* **Exercise description**
Every line in the entries that holds the word "quasi" counts toward the answer, which should be a single number.

* **Data to process**
○ ○ ○ ○ ○

* the reaction Ir(EtCp)(chd)(g) + 13/2 N2H4(g) → Ir(s) + 13 HCN(g) + 15 H2(g), chd: 1,3-cyclohexadiene: rev-vdW-DF2 (remark: this method missed its lab check, putting depositions too far uphill) electronic energy of reaction 15.22 eV, reaction free energy ΔG(T = 200 °C, pi = 1 bar for each gas) -2.81 eV, reaction free energy ΔG(T = 300 °C, pi = 1 bar for each gas) -5.70 eV, reaction free energy ΔG(T = 400 °C, pi = 1 bar for each gas) -8.63 eV
* monoclinic indium gallium zinc oxide (InGaZnO4) (#10), Mn substituting for Ga, Ga and Zn ordered in rows, charge +1, spin 3/2, about Cs symmetry, nucleus: In with 6 O at 2.13 to 2.26 Å, 3.62 Å from the atom with the most spin, mean of 2 alike: DFT-HSE06 (remark: the isotropic part lacks core polarization) A(¹¹⁵In) principal value (smallest in magnitude) 8.22 MHz, intermediate-magnitude principal value of the ¹¹⁵In hyperfine tensor 8.30 MHz, A(¹¹⁵In) principal value (largest in magnitude) 11.0 MHz
* reaction between surface-bound AlBr and H that leaves Al and HBr adsorbed on an Al3Ta(110) surface terminated by aluminum: harmonic transition-state theory on RPBE//rev-vdW-DF2 (remark: the surface itself rearranges; only an estimate, as no saddle converged) 200 °C forward rate constant per site at unit coverages, log10(k/s⁻¹) 3.5, 300 °C forward rate constant per site at unit coverages, log10(k/s⁻¹) 5.5, 400 °C forward rate constant per site at unit coverages, log10(k/s⁻¹) 6.8
* a-In–Ga–Zn–O with cation ratio In:Ga:Zn = 2:1:2, O atom (of a hydroxyl; neighbours Ga at 1.91 Å (which has 4 O), Zn at 2.08 Å (5 O), In at 2.57 Å (6 O); H at 0.997 Å; 1.0 Å from the defect) at interstitial H (charge +1; as a hydroxyl; nearest metals Ga at 2.3 Å, Ga at 2.5 Å, Zn at 2.7 Å, Ga at 3.3 Å and In at 3.3 Å), 1 eV broadening, energy scale calibrated to ZnO's measured peak: LAK with a full core hole on r²SCAN geometries (remark: not checked against measurements; a learned potential made the glass; includes a lasting rearrangement of the glass) X-ray absorption cross-section σ at O K-edge peak 1 of 2 1.32 Mb, cross section at the 2nd of 2 maxima in the O K-edge NEXAFS 0.49 Mb
* C2H2* → 2 CH* on Si-terminated Mo5Si3(110): rev-vdW-DF2 r‡(C–C), breaking bond 1.96 Å, imaginary frequency of the transition state (magnitude, rigid slab) 529 cm⁻¹, transition-state net Bader charge of the adsorbate -1.99 e, zero-point energy correction to the forward activation energy -0.10 eV
* alpha-aluminum(III) oxide (#167), Ni substituting for Al, charge +1, atom: Ni with 6 O at 1.88 to 1.90 Å, part of the defect: r²SCAN ΔSCF (remark: such values missed their lab check, which had only other elements) initial-state contribution to the Ni 2p core-level shift relative to interstitial Ni in charge state 0 9.29 eV
* tetragonal Zr2Sb (#139), r2SCAN structure: r²SCAN + spin-orbit coupling + Boltzmann transport with a constant relaxation time (remark: the same calculation in r2SCAN missed its lab check on Hall coefficients for a constant mean free path; so anisotropic that a polycrystal's value can lie far from the mean) ordinary Hall coefficient R0 at 295 K in a weak field parallel to a (negative for electron-like carriers) 8.62 ×10⁻¹⁰ m³/C, ordinary weak-field Hall coefficient at 295 K with the field along the c axis (negative for electron-like carriers) 0.440 ×10⁻¹⁰ m³/C, ordinary RH at 295 K (low-field limit, directional average, negative if electron-like) 5.90 ×10⁻¹⁰ m³/C
* CH2CCH2 + O → CH2CCH + OH reaction with all species adsorbed on Mo(111): RPBE//rev-vdW-DF2 (remark: not checked against measurements) reaction energy with each species adsorbed separately -0.16 eV
* a-HfO2 (6.7 OH/nm²), reaction [C6H5S]* + HfCp(NMe2)3 → NMe2* + [C6H5S]Hf(C5H5)(NMe2)2 (HfCp(NMe2)3 = (cyclopentadienyl)tris(dimethylamido)hafnium) at a full inhibitor layer of benzenethiol (bound by PhSH + OH* → C6H5S* + H2O; 4.2 per nm²), less one molecule per cell,, 1.19 nm² cell, gas at 10 Pa: transition-state theory on r²SCAN+rVV10 (remark: not checked against measurements; from a constrained structure, not a true saddle; one patch of a glass that a learned potential made; with estimated vibrations) log₁₀ of the net reaction rate per surface site (s⁻¹) at 150 °C, side reactions ignored -16.7, log₁₀ of the net reaction rate per surface site (s⁻¹) at 250 °C, side reactions ignored -14.9, log₁₀ of the net reaction rate per surface site (s⁻¹) at 350 °C, side reactions ignored -13.7
* gas-phase oxygen transfer Ir(C2H4)Cp + N2O → IrO(C2H4)Cp + N2: PW6B95-D3(BJ)//ωB97X-D3(BJ) (remark: the same calculation in ωB97M-V missed its lab check on activation energies; spin-contaminated) Δ‡H at 298 K (singlet PES, referenced to separated reactants) 33.5 kJ/mol
* a-SiO2 (4.1 OH/nm²), reaction O-H* + AlMe2(OiPr) → O-AlMe(OiPr)* + CH4 (AlMe2(OiPr) = isopropoxodimethylaluminium) at a full inhibitor layer of acetic acid (bound by AcOH + OH* → C2H3O2* + H2O; 3.4 per nm²), 1.45 nm² cell: rev-vdW-DF2//r²SCAN+rVV10 (remark: not checked against measurements; one patch of a glass that a learned potential made; the slab has a lower form) ΔEr for forming the adsorbed products from the non-interacting reactants -2.37 eV
* ligand redistribution In(CH3)3(g) + SiH2Cl2(g) → In(CH3)2Cl(g) + SiH2ClCH3(g): ωB97M-V//ωB97X-D3(BJ) (remark: not checked against measurements) Δ‡H at 298 K (singlet PES, referenced to separated reactants) 69.4 kJ/mol
* regular Si-Si bond near the Si(001)/SiO2 interface (nitrided SiO2), 1.2 Å into the Si from interface 1, at a site bonded to 1 N + 3 Si: HISS (remark: one site in one model; shallow levels aren't counted) stable charge state throughout the Si band gap 0.00 e
* interstitial oxygen in amorphous indium gallium zinc oxide (In:Ga:Zn = 10:1:1), at a site where it rests at charge 0 as a peroxide ion, with O bonded to Ga at 1.87 Å, In at 2.24 Å, and O bonded to In at 2.21 Å, In at 2.30 Å: DD-PBE0 (remark: a learned potential made the glass; not checked against measurements, and a related check on crystals missed; a single hole may be bound too weakly; one site in one model) effective U of the defect -1.45 eV
* Si(100)-(2×1):H with one H per dimer atom, etch step (*Si)2(*SiH)Si(OH) + H2O(g) → (*Si)(*SiH)Si(OH)2 + *SiH (H2O breaking the Si-Si back bond), 1.18 nm² cell: RPBE//r²SCAN+rVV10 (remark: not checked against measurements) adsorption energy of the pre-reaction complex (negative if exothermic) -0.14 eV, reaction energy from separated reactants to product 0.20 eV, net energy change from non-interacting reactants to product at the preferred site among those tested 0.16 eV
* V_O near the a-Al2O3/a-InGaZn4O7 interface, 0.2 Å into the amorphous InGaZn4O7 from interface 2, at a site bonded to 1 Al + 1 In + 1 Zn: HISS (remark: one site in one model; the glass itself may hold the carrier; a lower structure may be missing; the same calculation in HSE06 missed its lab check) (+2/0) charge transition level above the VBM of amorphous InGaZn4O7 2.88 eV
* rock salt AlN with Sc on 45.8% of the cation sites, stress-free, one quasi-random Al26Sc22N48 cell: DFT-PBEsol a-axis lattice parameter 4.266 Å
* clean W(110) surface, MoF6 adsorbed on a full inhibitor layer of 3-hexyne (bound by hexyne → C6H9* + ½ H2; 3.4 per nm²), 1.48 nm² cell, gas at 10 Pa: transition-state theory on r²SCAN+rVV10 (remark: not checked against measurements; each molecule is taken to wait as the bound ion; the adsorbed precursor is ionized, so this holds only at about one per cell; with estimated vibrations) log10(equilibrium coverage) of the molecularly adsorbed species at 400 °C, as a fraction of sites and with reactions neglected -2.3
* sublimation Ga2(C7H10F6NO2)2(Me)4(s) → Ga2(C7H10F6NO2)2(Me)4(g) (C7H10F6NO2 has SMILES COCCNCC([O-])(C(F)(F)F)C(F)(F)F), molecular crystal, space group P21/c, 2 formula units per primitive cell, hypothetical packing copied from the In analogue: rev-vdW-DF2 (remark: this method missed its lab check on differences between like compounds; the molecule's bonds changed as the crystal relaxed, so its structure may be wrong; the molecule's bonding changes as it leaves the crystal; this functional's sublimation energies depend on the pseudopotentials) static sublimation energy without vibrational contributions 172.1 kJ/mol, enthalpy of sublimation at 298 K, estimated as the static sublimation energy minus 2RT 167.2 kJ/mol, static sublimation energy without molecular relaxation 181.7 kJ/mol, energy of the gas-phase optimised molecule relative to the isolated molecule in its crystal conformation -9.6 kJ/mol
* aqueous [HfF4(OH)2]²⁻ ion, octahedral, singlet: ωB97M-V/SMD//B3LYP-D4 with 12 explicit outer waters total intrinsic atomic orbital (IAO) charge on the outer waters -0.46 e
* gallium monophosphide (GaP), Ga self-interstitial, charge 0, spin 1/2, about Cs symmetry, nucleus: P with 4 Ga at 2.30 to 2.38 Å, 2.3 Å from the atom with the most spin: DD-PBE0 on HSE06 geometries (remark: this charge is never the stable one; the state is in doubt) atomic spin population (Voronoi partitioning) 0.062 electrons
* the gas-phase dissociative ionization e⁻ + SiF3(NHtBu) → SiF2(NHtBu) + F⁺ + 2 e⁻: ωB97M-V//ωB97X-D3(BJ) (remark: not checked against measurements) thermochemical onset at 0 K 24.49 eV
* wurtzite AlN doped with 16.7% Gd on the cation sites, (0001) film at 0% biaxial strain, one quasi-random Al40Gd8N48 cell, single domain: r²SCAN+rVV10 clamped-ion piezoelectric stress constant e33 -0.54 C/m2, ionic contribution to the piezoelectric coefficient e33 2.12 C/m2, C33 (clamped-ion) 410 GPa
* isolated system of one neutral vanadium atom and one neutral tantalum atom, lowest electronic state found, spin-unrestricted: scalar-relativistic CCSD(T) (remark: less sure, as one determinant describes the pair poorly; unlike r2SCAN's) net number of unpaired spins at a separation of 1.8 Å 2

○ ○ ○ ○ ○

* **Exercise answer**
2